■ WORK TASK ■
Using the records below, transcribe word for word the stretch from the line that contains "Answer: interface separation energy 1.58 J/m²" through the line that contains "The entry for", both end lines included, and nothing else.

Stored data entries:
Surrogate-model predictions

compound  theory  work per unit area to separate the interface into two free surfaces [J/m²]
I4/m Nb₂₁S₈(100)/I4/mmm WSi₂(001) interface  ML-predicted r²SCAN+rVV10  4.02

Estimated by a model fitted to DFT

| Formula | Theory | Remark | Work of separation [J/m²] |
|---|---|---|---|
| P6₃/mmc Re(0001) grown on P6̄2m Pd₂Si(101̄0) | ML-estimated r2SCAN+rVV10 | - | 3.86 |
| Fm3̄m VH₂(111) grown on P6₃/mmc Co(101̄0) | ML-estimated r2SCAN+rVV10 | - | 3.63 |
| R3m NiS(02-21) on I-42d CuBS2(110) | ML-estimated r2SCAN+rVV10 | this method failed a lab check: work of separation | 1 |
| P4₂/mnm MoO₂(001) grown on P4₂/mnm TaO₂(110) | ML-estimated r2SCAN+rVV10 | - | 1.93 |
| Fm-3m TaN(100) on R-3c Ni3C(10-14) | ML-estimated r2SCAN+rVV10 | - | 3.55 |
| P63/mmc Tb(0001) on Pm-3m Ba3SnO(110) | ML-estimated r2SCAN+rVV10 | - | 1.02 |
| P4/mmm CoPt(100) grown on Fm3̄m TiN(100) | ML-estimated r2SCAN+rVV10 | - | 2.86 |
| P4/mmm FePd(101) grown on Aea2 Si₂CN₄(100) | ML-estimated r2SCAN+rVV10 | this method failed a lab check: work of separation | 1.51 |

Surrogate-model predictions

Q: What does estimated r2SCAN+rVV10 give for Fm-3m Rb2Te(111) on P2/c InTaO4(110)?
A: The interface separation energy is 0.83 J/m².

Task: estimate the estimated r2SCAN+rVV10 result for Fm-3m Ac(111) on Pm-3m ZrRh3(110).
Answer: interface separation energy 3.96 J/m²

Task: estimate the estimated r2SCAN+rVV10 result for Cmcm Pd3Te2 (010)/Fm-3m YSe (100).
Answer: interface separation energy 2.05 J/m²

Task: estimate the estimated r2SCAN+rVV10 result for F-43m BeS (110)/P42/mnm MgF2 (100).
Answer: interface separation energy 0.44 J/m²

Task: estimate the estimated r2SCAN+rVV10 result for P6/mmm LaCu2(10-10) on I-42m Cu2CdSiTe4(110) (remark: this method failed a lab check: work of separation).
Answer: interface separation energy 2.03 J/m²

Q: What does estimated r2SCAN+rVV10 give for P63/mmc PtSb(10-10) on Fm-3m ZrN(100)?
A: The interface separation energy is 1.44 J/m².

Task: estimate the estimated r2SCAN+rVV10 result for Fm-3m Ca (100)/P63/mmc La (0001).
Answer: interface separation energy 1.25 J/m²

Task: estimate the estimated r2SCAN+rVV10 result for P63/mmc Ru(0001) on P6/mmm La10Si8O3(10-10).
Answer: interface separation energy 3.42 J/m²

Task: estimate the estimated r2SCAN+rVV10 result for R-3m PdCoO2 (01-12)/F-43m LiAlGe (110) (remark: this method failed a lab check: work of separation).
Answer: interface separation energy 2.11 J/m²

Task: estimate the estimated r2SCAN+rVV10 result for F-43m BeSe (100)/P42/nmc ZrO2 (001).
Answer: interface separation energy 2 J/m²

Task: estimate the estimated r2SCAN+rVV10 result for Cmcm ZrSi2 (010)/Pm-3n W (110).
Answer: interface separation energy 4.65 J/m²

Q: What does estimated r2SCAN+rVV10 give for I-42d AgGaS2 (101)/Pm-3m BaSnO3 (110)?
A: The interface separation energy is 1.06 J/m².

Task: estimate the estimated r2SCAN+rVV10 result for a film of Ga (010) on WB (112) (remark: this method has passed no lab check, and failed one on pairs that react).
Answer: work of interfacial separation per unit area 2.5 J/m²

Task: estimate the estimated r2SCAN+rVV10 result for Pnma NiGe (011)/P4/mmm CuAu (101).
Answer: interface separation energy 2.2 J/m²

Q: What does estimated r2SCAN+rVV10 give for Cmcm HfGe2 (010)/Cmcm La3TaO7 (100) (remark: this method failed a lab check: work of separation)?
A: The interface separation energy is 1.03 J/m².

Task: estimate the estimated r2SCAN+rVV10 result for Pnma LaGaO3 (100)/P21/c LaTaO4 (100).
Answer: interface separation energy 1.58 J/m²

In place of calculations or measurements, all entries below give a machine-learned model's estimate of what the named method would yield. Some random noise has been added.

If you need the work of adhesion (energy per area to part the interface into relaxed surfaces, leaving the impurity where the energy is lower) for Ta (110) on Mn5Si3-type Ti5Si3 (10-10) with O at a dose of 9.2e14 cm^-2 trapped beneath the film (remark: this method has passed no lab check, and failed one on pairs that react), ML-estimated r2SCAN+rVV10 gives 2.89 J/m².
Density functional theory with ML-estimated r2SCAN+rVV10 puts the relaxed work of separation for a layer of CoAl (110) on a substrate of TiO2 (101) (rutile type) with an amount of Ti equivalent to 1/4 ML sandwiched between them (remark: this method failed a lab check: a work of adhesion's change between two substrates) at 2.32 J/m².
The entry for HfO2 (101) (tetragonal zirconia type) coated with Nb (110), with 8.9e14 O atoms per square centimetre at the boundary (remark: not checked against measurements) records the ML-estimated r2SCAN relaxed work of separation as 1.33 J/m².
ML-estimated r2SCAN | Pd (111)/C-terminated tungsten carbide-type WC (0001) with 5.7e14 C atoms per square centimetre between film and substrate (remark: not checked against measurements) | interfacial work of separation (both surfaces relaxed, impurity retained by the one that binds it more strongly) | about 2.1 J/m²
We report the ML-estimated r2SCAN impurity-modified work of separation for Pd (111) deposited over 0.60 ML of B on wolframite-type ZnWO4 (010) (remark: not checked against measurements) as 0.89 J/m².
For a system consisting of an overlayer of CoAl (110) on TaN (11-20) (ε-TaN type) with Cl at a dose of 1.4e15 cm^-2 at the buried interface (remark: this method has passed no lab check, and failed one on pairs that react), the ML-estimated r2SCAN+rVV10 work of separation (relaxed separated slabs minus the joined interface, per unit area, with the impurity on its preferred side) is 1.5 J/m².
Here the film-substrate work of separation (including relaxation, with the impurity remaining on the surface where it is more stable) for the Sn (100)/fluorite-type CaF2 (111) stack with 11.4 Mn atoms per square nanometre between the layers (remark: this method failed a lab check: a work of adhesion's change between two substrates) is given by ML-estimated r2SCAN+rVV10 as about 0.5 J/m².
The ML-estimated r2SCAN+rVV10 functional places the relaxed film-substrate work of separation for Ir (111) deposited over H at 0.38 monolayer coverage on scheelite-type CaWO4 (001) (remark: this method failed a lab check: a work of adhesion's change between two substrates) at 0.55 J/m².
In ML-estimated r2SCAN+rVV10, the relaxed work of separation (impurity left on the energetically preferred surface) associated with Sr (001) on orthorhombic perovskite-type LaScO3 (100) with Cr impurities at 1.2e15 cm⁻² where the two meet (remark: this method failed a lab check: a work of adhesion's change between two substrates) is 1.4 J/m².
The predicted relaxed work of separation (cost per unit area of detaching the film, with the impurity on the more favourable face) for Ga (010) on Ta-terminated TaN (10-11) (tungsten carbide type) with B at 8.2 atoms per nm² between them (remark: this method has passed no lab check, and failed one on pairs that react), using ML-estimated r2SCAN+rVV10, is about 2.8 J/m².
The ML-estimated r2SCAN functional places the relaxed adhesion energy (work per area to split the interface, minimized over which surface keeps the impurity) for In (101) on molybdenum disilicide-type WSi2 (001) with N impurities at 9.7e14 cm⁻² trapped beneath the film (remark: not checked against measurements) at 0.5 J/m².
Property: separation energy per unit area (after relaxation, impurity kept on the side that minimizes the energy); system: Bi (0001) on Ti-terminated aluminium diboride-type TiB2 (0001) with an amount of N equivalent to 0.57 ML where the two meet (remark: not checked against measurements); ML-estimated r2SCAN value: 1.21 J/m².
Result for the Cu (111)/ilmenite-type ZnTiO3 (0001) junction incorporating 1.5 F atoms per square nanometre (remark: this method failed a lab check: a work of adhesion's change between two substrates), ML-estimated r2SCAN+rVV10 level, relaxed work of separation: 1.32 J/m².

Machine-learning estimates, not calculations

compound  theory  remark  work of separation [J/m²]
tetragonal FePt(001)/tetragonal AgTcO4(001) interface  estimated r2SCAN+rVV10  this method failed a lab check: work of separation  2.22
rhombohedral As(0001)/hexagonal BaAg5(0001) interface  estimated r2SCAN+rVV10  -  0.96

■ RESPONSE ■
Answer: interface separation energy 1.58 J/m²

In place of calculations or measurements, all entries below give a machine-learned model's estimate of what the named method would yield. Some random noise has been added.

If you need the work of adhesion (energy per area to part the interface into relaxed surfaces, leaving the impurity where the energy is lower) for Ta (110) on Mn5Si3-type Ti5Si3 (10-10) with O at a dose of 9.2e14 cm^-2 trapped beneath the film (remark: this method has passed no lab check, and failed one on pairs that react), ML-estimated r2SCAN+rVV10 gives 2.89 J/m².
Density functional theory with ML-estimated r2SCAN+rVV10 puts the relaxed work of separation for a layer of CoAl (110) on a substrate of TiO2 (101) (rutile type) with an amount of Ti equivalent to 1/4 ML sandwiched between them (remark: this method failed a lab check: a work of adhesion's change between two substrates) at 2.32 J/m².
The entry for HfO2 (101) (tetragonal zirconia type) coated with Nb (110), with 8.9e14 O atoms per square centimetre at the boundary (remark: not checked against measurements) records the ML-estimated r2SCAN relaxed work of separation as 1.33 J/m².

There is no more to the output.